PROBLEM REQUIREMENTS:
Would you please restate all of the data exactly?
*** AVAILABLE RECORDS ***
Relaxed structures: GaAs/In0.125Al0.1875Ga0.6875As0.75Sb0.25 on GaAs(001)

Each layer is strained to the substrate's lattice, and an alloy is one quasirandom cell.

A superlattice of the two layers (Al4As41Ga40In4Sb7), relaxed in r2SCAN:
96
Lattice="7.9917 0 0 0 7.9917 0 0 0 34.9071" pbc="T T T"
Ga 7.974 0.032 0.651
Ga 7.972 3.973 0.703
Ga 4.001 0.12 0.783
Ga 4 3.894 0.8
As 1.961 0.028 2.115
As 6.019 0.048 2.142
As 1.968 3.974 2.138
As 6.01 3.956 2.166
Ga 1.991 6.001 3.512
Ga 5.994 6.001 3.513
Ga 1.96 1.996 3.561
Ga 6.015 1.996 3.596
As 3.981 1.996 4.947
As 3.992 6 4.923
As 7.989 5.999 4.932
As 0.001 1.997 4.999
Ga 3.991 4.001 6.344
Ga 3.991 7.989 6.348
Ga -0.001 4.012 6.36
Ga 7.991 7.979 6.365
As 1.996 4.003 7.76
As 5.991 4.002 7.757
As 1.997 7.987 7.761
As 5.989 7.988 7.759
Ga 1.992 1.998 9.162
Ga 5.996 1.999 9.163
Ga 1.994 5.996 9.166
Ga 5.994 5.995 9.167
As 0 1.993 10.582
As 3.994 1.999 10.559
As 0.001 5.999 10.578
As 3.992 5.993 10.554
Ga 0.004 3.999 11.98
Ga 3.991 4.002 11.954
Ga 0.001 7.988 12.004
Ga 3.994 7.985 11.951
As 2.012 4.001 13.379
As 5.98 4.01 13.359
As 2.029 7.984 13.39
As 5.964 7.977 13.381
Ga 5.955 2.011 14.742
Ga 2.041 2.003 14.781
Ga 2.028 5.985 14.807
Ga 5.969 5.979 14.803
As 7.974 1.958 16.071
As 4.021 2.029 16.235
As 0.001 6.025 16.163
As 4.001 5.949 16.275
Al 7.96 0.038 17.505
Ga 4.032 0.007 17.602
In 0.001 3.943 17.724
Ga 4.014 3.971 17.764
Sb 1.969 0.122 19.12
Sb 6.028 0.015 19.236
As 2.084 3.878 19.242
As 5.932 3.965 19.283
In 1.892 5.947 20.737
Ga 6.046 5.891 20.726
Ga 2.022 2.053 20.843
Ga 5.983 2.087 20.814
As 7.981 2.046 22.247
As 4.019 2.048 22.276
As 7.865 5.947 22.333
Sb 4.068 5.976 22.336
Al 7.88 0.019 23.641
Ga 4.111 0.119 23.738
Al 7.976 3.976 23.767
Ga 3.998 3.908 23.852
Sb 1.999 0.009 25.192
As 6.013 0.03 25.219
As 1.979 3.97 25.219
As 6.006 3.97 25.217
Ga 5.988 2.013 26.638
Ga 5.98 5.98 26.619
Ga 2.017 2.078 26.733
Ga 2.036 5.896 26.703
As 7.961 1.979 28.022
As 7.98 6.003 28.035
As 4.042 2.048 28.122
As 4.031 5.932 28.136
Al 7.969 0.016 29.387
Ga 4.034 0.002 29.457
Ga 4.056 3.978 29.665
In 7.957 3.966 29.661
Sb 1.983 0.11 30.992
Sb 6.025 0.01 31.104
As 2.098 3.884 31.108
As 5.921 3.98 31.251
In 1.911 5.939 32.614
Ga 2.027 2.056 32.703
Ga 5.977 2.05 32.724
Ga 6.042 5.937 32.66
As 0.009 2.031 34.115
As 3.995 2.015 34.169
As 7.897 5.972 34.217
Sb 4.052 5.997 34.257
*** End of AVAILABLE RECORDS ***
ANSWER AREA:
Relaxed structures: GaAs/In0.125Al0.1875Ga0.6875As0.75Sb0.25 on GaAs(001)

Each layer is strained to the substrate's lattice, and an alloy is one quasirandom cell.

A superlattice of the two layers (Al4As41Ga40In4Sb7), relaxed in r2SCAN:
96
Lattice="7.9917 0 0 0 7.9917 0 0 0 34.9071" pbc="T T T"
Ga 7.974 0.032 0.651
Ga 7.972 3.973 0.703
Ga 4.001 0.12 0.783
Ga 4 3.894 0.8
As 1.961 0.028 2.115
As 6.019 0.048 2.142
As 1.968 3.974 2.138
As 6.01 3.956 2.166
Ga 1.991 6.001 3.512
Ga 5.994 6.001 3.513
Ga 1.96 1.996 3.561
Ga 6.015 1.996 3.596
As 3.981 1.996 4.947
As 3.992 6 4.923
As 7.989 5.999 4.932
As 0.001 1.997 4.999
Ga 3.991 4.001 6.344
Ga 3.991 7.989 6.348
Ga -0.001 4.012 6.36
Ga 7.991 7.979 6.365
As 1.996 4.003 7.76
As 5.991 4.002 7.757
As 1.997 7.987 7.761
As 5.989 7.988 7.759
Ga 1.992 1.998 9.162
Ga 5.996 1.999 9.163
Ga 1.994 5.996 9.166
Ga 5.994 5.995 9.167
As 0 1.993 10.582
As 3.994 1.999 10.559
As 0.001 5.999 10.578
As 3.992 5.993 10.554
Ga 0.004 3.999 11.98
Ga 3.991 4.002 11.954
Ga 0.001 7.988 12.004
Ga 3.994 7.985 11.951
As 2.012 4.001 13.379
As 5.98 4.01 13.359
As 2.029 7.984 13.39
As 5.964 7.977 13.381
Ga 5.955 2.011 14.742
Ga 2.041 2.003 14.781
Ga 2.028 5.985 14.807
Ga 5.969 5.979 14.803
As 7.974 1.958 16.071
As 4.021 2.029 16.235
As 0.001 6.025 16.163
As 4.001 5.949 16.275
Al 7.96 0.038 17.505
Ga 4.032 0.007 17.602
In 0.001 3.943 17.724
Ga 4.014 3.971 17.764
Sb 1.969 0.122 19.12
Sb 6.028 0.015 19.236
As 2.084 3.878 19.242
As 5.932 3.965 19.283
In 1.892 5.947 20.737
Ga 6.046 5.891 20.726
Ga 2.022 2.053 20.843
Ga 5.983 2.087 20.814
As 7.981 2.046 22.247
As 4.019 2.048 22.276
As 7.865 5.947 22.333
Sb 4.068 5.976 22.336
Al 7.88 0.019 23.641
Ga 4.111 0.119 23.738
Al 7.976 3.976 23.767
Ga 3.998 3.908 23.852
Sb 1.999 0.009 25.192
As 6.013 0.03 25.219
As 1.979 3.97 25.219
As 6.006 3.97 25.217
Ga 5.988 2.013 26.638
Ga 5.98 5.98 26.619
Ga 2.017 2.078 26.733
Ga 2.036 5.896 26.703
As 7.961 1.979 28.022
As 7.98 6.003 28.035
As 4.042 2.048 28.122
As 4.031 5.932 28.136
Al 7.969 0.016 29.387
Ga 4.034 0.002 29.457
Ga 4.056 3.978 29.665
In 7.957 3.966 29.661
Sb 1.983 0.11 30.992
Sb 6.025 0.01 31.104
As 2.098 3.884 31.108
As 5.921 3.98 31.251
In 1.911 5.939 32.614
Ga 2.027 2.056 32.703
Ga 5.977 2.05 32.724
Ga 6.042 5.937 32.66
As 0.009 2.031 34.115
As 3.995 2.015 34.169
As 7.897 5.972 34.217
Sb 4.052 5.997 34.257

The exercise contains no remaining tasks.